» **What is needed**
Each line below from the one containing "With DFT (r2SCAN), we" through the one containing "With B2GP-PLYP-D3(BJ)//ωB97X-D3(BJ), we" is to be given again exactly, and no line outside that span.

+++ Entries shown +++

With DFT-PBEsol, we obtain for Cl on Si's site in HfSi2 (Cmcm) (the 4c Si site whose nearest neighbor is Si at 2.39 Å) (remark: not checked against measurements) a ΔEf relative to the most stable Cl site (Hf-rich limit set by E_f = 0 for a native defect) of 0.00 eV, a ΔEf relative to the most stable Cl site (Si-rich limit set by E_f = 0 for a native defect) of 0.00 eV and a defect formation energy relative to the lowest-energy Cl site, with chemical potentials halfway between their extremes of 0.00 eV.
Calculations on aqueous-phase rupture of the Ge–N linkage in Ge(OH)₃-NH₂, a molecular model of surface-oxidised germanium nitride, by HF together with H₃O⁺ (3 more waters included explicitly, 1 mol dm⁻³ etchant with its components already associated, proceeds associatively) with ωB97M-V/SMD//B3LYP-D4 (remark: this method missed its lab check) yield a G(reactant complex) − G(separated reactants) at 25 °C of -13.2 kJ mol⁻¹, a ΔGIM relative to the sum of the isolated reactants (adduct intermediate, T = 25 °C) of -58.7 kJ mol⁻¹, a ΔG_TS2 relative to the free reactants (Ge-N breaking, T = 25 °C) of -5.1 kJ mol⁻¹ and a ΔG(separated reactants → product complex) at 25 °C of -71.1 kJ mol⁻¹.
Calculations on Al at the In position (AlIn) in cubic In₂O₃ (1 × 10²⁰ cm⁻³ defects in the +2 charge state on S₆ indium sites, excluding phonon scattering by free carriers) with PBEsol (partly with r2SCAN force constants) + T-matrix and Boltzmann transport (remark: the same calculation in r2SCAN missed its lab check on dopants that give free carriers; the defect's scattering is probably a little low; rough, as an atom is too loosely held to be harmonic) yield an average defect scattering rate of 0.5 THz phonons from the force-constant difference alone of 0.19 ns⁻¹, an average defect scattering rate of 1 THz phonons from the force-constant difference alone of 4.1 ns⁻¹, an average defect scattering rate of 1.5 THz phonons from the force-constant difference alone of 38 ns⁻¹, an average defect scattering rate of 2 THz phonons from the force-constant difference alone of 83 ns⁻¹, an average defect scattering rate of 3 THz phonons from the force-constant difference alone of 110 ns⁻¹ and an average defect scattering rate of 4 THz phonons from the force-constant difference alone of 110 ns⁻¹.
With DFT (r2SCAN), we obtain for the Σ11 (113)[1-10] symmetric tilt grain boundary in rock-salt MgO (remark: from thin grains and few k-points, so it can be tenths of an eV off; the two grains' band edges are offset, which narrows the gap) an EHO − E_VBM(bulk) of -0.05 eV and a lowest empty level relative to the bulk CBM of -0.75 eV.
With HSE06 on r2SCAN geometries, we obtain for an O atom (bonded to 1 In and 4 Zn; 3.81 Å from the defect) at an O vacancy holding two H (charge +2; as one H on metal and a hydroxyl; the missing O was bonded to 3 In; nearest metals In at 2.1 Å, In at 2.2 Å, In at 2.9 Å, Zn at 3.5 Å and In at 3.6 Å) in amorphous In-Zn oxide (In:Zn = 1:5) (remark: such values missed their lab check; a learned potential made the glass) a ¹⁷O quadrupole coupling constant (C_Q) of -2.31 MHz.
Calculations on a Si vacancy near the interface of SiO2 on the polar faces of 4H-SiC (3.8 Å into the 4H-SiC from interface 2, the C face, (000-1), of 4H-SiC against SiO2, at a site bonded to 4 C) with hybrid DFT (HSE06) (remark: one site in one model; a metastable level; the defect moves or rebonds away from this site; this method missed its lab check) yield a (+1/-1) charge transition level above the VBM of 4H-SiC of 2.06 eV.
Calculations on low-density amorphous InGaZnO₄ (4.75 g/cm³) with one O atom replaced by N (oxygen site, original nearest neighbors: Ga 1.82 Å, In 2.15 Å, In 2.16 Å) with hybrid DFT (HSE06) (remark: a learned potential made the glass; not checked against measurements, and a related check on crystals missed; one site in one model) yield a trap level Et − Ev (+/-) of 1.37 eV.
With B2GP-PLYP-D3(BJ)//ωB97X-D3(BJ), we obtain for gaseous NiCp(OH) (name: (cyclopentadienyl)(hydroxo)nickel) (remark: not checked against measurements) a first vertical ionization energy of 8.64 eV and an ionization energy (adiabatic) of 8.40 eV.
Calculations on the gas-phase reaction Sn(OMe)4 → Sn(OMe)3 + OMe with a collision-limit estimate on ωB97M-V//PBE0-D3(BJ) (remark: not checked against measurements) yield a log10 k∞ (s⁻¹), upper bound, 200 °C of -13.7, a log10 k∞ (s⁻¹), upper bound, 300 °C of -7.9 and a log10 k∞ (s⁻¹), upper bound, 400 °C of -3.9.
Calculations on Sc-substituted rutile TiO₂ (8-f.u. supercell, 2 Sc_Ti, 1 oxygen vacancy) (lowest-energy configuration found, (101) film coherently strained to MoO₂, space group P1) with r2SCAN+rVV10 (remark: not checked against measurements) yield an average Ti–ligand bond length of 1.921 angstrom, a minimum Ti bond distance d_min of 1.752 angstrom, an effective co-ordination number of titanium of 5.1, a maximum displacement d_max of Ti from its ideal site of 0.44 angstrom, an average Sc–ligand bond length of 2.117 angstrom and a minimum Sc bond distance d_min of 2.065 angstrom.
With a mean-field microkinetic model on optB88-vdW//rev-vdW-DF2 (worse than guessing on published processes), we obtain for Rh-on-Rh(111) thermal ALD with bis(ethylene)(cyclopentadienyl)rhodium dosed before H₂ in each cycle (doses: 10 Pa for 2 s then 100 Pa for 10 s, with 5 s purges) (remark: this model missed its lab check; the model has no sink for the precursor's carbon, so any that stays limits growth; no growth of Rh, with solid C favoured; that may be false, as this functional puts deposition too far uphill) a net growth per cycle (GPC) of Rh at 100 °C of 0.077 atoms/nm².
Calculations on an adatom of platinum on the I4/mmm Pt₂Si(001) surface with silicon as the topmost layer (non-reconstructed surface, lowest-γ termination) with DFT-PBEsol (remark: not checked against measurements; this ideal face wouldn't be stable in equilibrium) yield an effective formation energy at 300 °C relative to the stoichiometric bulk crystal of 0.56 eV.
Calculations on boron-doped zinc blende Ga₀.₇₅Sc₀.₂₅N, 12.5 at.% on the cation sublattice (fully relaxed, single Ga₃₀Sc₁₂B₆N₄₈ SQS) with DFT (r2SCAN) (remark: not checked against measurements) yield a relative energy with respect to the wurtzite phase of 41.8 meV per formula unit.
Calculations on gaseous Cu(O2CH) (name: (formato)copper) with ωB97M-V//ωB97X-D3(BJ) yield a weight of Cu-centered 4s orbitals in the rearranged anion's excess-electron orbital of 74 %, a weight of O-centered 2p orbitals in the rearranged anion's excess-electron orbital of 6 %, an excess-electron orbital weight outside the occupied shells of the isolated atoms (rearranged anion) of 14 % and an RMS radius of the excess-electron orbital in the rearranged anion of 2.1 angstrom.
Calculations on gaseous WCp(NO)⁺ (doublet, cation of: (cyclopentadienyl)(nitrosyl)tungsten) with ωB97X-D3(BJ) yield a charge on the W atom from Hirshfeld population analysis (HPA) of 0.66 e, a charge on the Cp moiety from Hirshfeld population analysis of 0.40 e, a Hirshfeld charge on the nitrosyl ligand of -0.07 e, a Hirshfeld spin density on W of 1.51, a Cp spin population (Hirshfeld) of 0.18 and a Hirshfeld spin population on the nitrosyl ligand of -0.69.
With PBE0-D3(BJ)/SMD//B3LYP-D4, we obtain for the Si–O bond-breaking reaction of SiF₃-OSi(OH)₃ (SiO₂ cluster model) in water with NH₂OH as the O-nucleophile (microsolvated by 3 extra waters, 1 mol/L etchant, associative route, not the most favorable path found) (remark: this method missed its lab check) a ΔG‡ at 25 °C (maximum rise in G from the reactants or any prior minimum) of 58.9 kJ mol⁻¹.
With r2SCAN ΔSCF on r2SCAN+rVV10 geometries, we obtain for a C atom (bonded to 3 H and Si; one of 3 alike) of intact adsorbed trimethyl(pyrrolidino)silane on Ru(0001), with a quarter layer of O in hcp hollows (2×2) (coverage 0.99 per nm²) (remark: not checked against measurements; the hole is probably overscreened in this small cell; a charge-transfer final state, so the main line may lie higher) a core-level C 1s binding-energy shift (relative to C bonded to 3 H and Si in gaseous SiMe3(NC4H8), after adding the adsorbate-free surface's work function) of 0.39 eV and a final-state (screening) part of the C 1s shift (relative to C bonded to 3 H and Si in gaseous SiMe3(NC4H8), after adding the adsorbate-free surface's work function) of -0.99 eV.
Calculations on an O atom (bonded to 2 Si at 1.64 to 1.65 Å and 1 Hf at 2.48 Å; 1.7 Å from the defect's centre; 0.7 Å into the amorphous SiO2 from the interface) at an O vacancy (charge +2; 0.2 Å into the monoclinic HfO2 from the interface) in a stack of monoclinic HfO₂(001)/amorphous SiO₂ stack with HSE06 ΔSCF (remark: atoms' shifts narrowly missed their lab check; one small model of the interface; includes a wider rearrangement of the stack; atoms move off their sites; the defect has rebonded away from its first site; not converged with the cell's size; includes this model's interface dipole) yield a shift in the oxygen 1s binding energy from its average in the interior of the monoclinic HfO₂ in the structure without the defect of 2.31 eV.
With scalar-relativistic MP2, we obtain for an isolated neutral Ga–Pt atom pair (lowest-energy electronic solution found, classical scattering integral over the repulsive part of the pair potential, energy as ECM) (remark: not checked against measurements) a σm at 100 eV of 4.58 Å².
Calculations on gaseous GaMe2(OtBu) (name: (tert-butoxo)dimethylgallium) with ωB97M-V without VV10//ωB97X-D3(BJ) yield a permanent dipole moment of 1.38 D.
With RPBE//rev-vdW-DF2, we obtain for the reaction Al(N(CH3)2)2Cl* → Al(N(CH3)2)Cl* + N(CH3)2* on Al-terminated θ-CuAl2(001) an activation energy from the adsorbed reactant of 0.47 eV and a TS energy vs. gas-phase reactant of -0.86 eV.
With ωB97M-V//r2SCAN+rVV10, we obtain for the reaction Zn* + TMEDA(g) → Zn(TMEDA)* (TMEDA = tetramethylethylenediamine) at a top Zn atom (originally bonded to 5 F) on (110)-oriented ZnF₂ surface (in-plane supercell area: 1.65 nm2) (remark: not checked against measurements) a ΔE_rxn for the ligand-uptake step of -2.68 eV.
With PBE0-D3(BJ)//ωB97X-D3(BJ), we obtain for the gas-phase dissociation NiCp(allyl) → Ni(allyl) + Cp (remark: not checked against measurements) a BDE(0 K) of 3.74 eV.
Calculations on Si at the Hf position (SiHf) in HfO₂ (Pca2₁) (charge -1, spin 1/2, about C1 symmetry, nucleus: O with 1 Si at 1.71 Å and 2 Hf at 2.11 to 2.23 Å, 1.71 Å from the atom with the most spin) with DD-PBE0 on HSE06 geometries (remark: the electron may be partly the host's own) yield a ¹⁷O Fermi contact term of -52.6 MHz, an anisotropic ¹⁷O hyperfine coupling constant b (A∥ = a + 2b) of -7.69 MHz, a ¹⁷O quadrupole coupling constant of 3.28 MHz and a net spin within the atom's Voronoi cell of 0.049 electrons.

+++

» **Response area**
With DFT (r2SCAN), we obtain for the Σ11 (113)[1-10] symmetric tilt grain boundary in rock-salt MgO (remark: from thin grains and few k-points, so it can be tenths of an eV off; the two grains' band edges are offset, which narrows the gap) an EHO − E_VBM(bulk) of -0.05 eV and a lowest empty level relative to the bulk CBM of -0.75 eV.
With HSE06 on r2SCAN geometries, we obtain for an O atom (bonded to 1 In and 4 Zn; 3.81 Å from the defect) at an O vacancy holding two H (charge +2; as one H on metal and a hydroxyl; the missing O was bonded to 3 In; nearest metals In at 2.1 Å, In at 2.2 Å, In at 2.9 Å, Zn at 3.5 Å and In at 3.6 Å) in amorphous In-Zn oxide (In:Zn = 1:5) (remark: such values missed their lab check; a learned potential made the glass) a ¹⁷O quadrupole coupling constant (C_Q) of -2.31 MHz.
Calculations on a Si vacancy near the interface of SiO2 on the polar faces of 4H-SiC (3.8 Å into the 4H-SiC from interface 2, the C face, (000-1), of 4H-SiC against SiO2, at a site bonded to 4 C) with hybrid DFT (HSE06) (remark: one site in one model; a metastable level; the defect moves or rebonds away from this site; this method missed its lab check) yield a (+1/-1) charge transition level above the VBM of 4H-SiC of 2.06 eV.
Calculations on low-density amorphous InGaZnO₄ (4.75 g/cm³) with one O atom replaced by N (oxygen site, original nearest neighbors: Ga 1.82 Å, In 2.15 Å, In 2.16 Å) with hybrid DFT (HSE06) (remark: a learned potential made the glass; not checked against measurements, and a related check on crystals missed; one site in one model) yield a trap level Et − Ev (+/-) of 1.37 eV.
With B2GP-PLYP-D3(BJ)//ωB97X-D3(BJ), we obtain for gaseous NiCp(OH) (name: (cyclopentadienyl)(hydroxo)nickel) (remark: not checked against measurements) a first vertical ionization energy of 8.64 eV and an ionization energy (adiabatic) of 8.40 eV.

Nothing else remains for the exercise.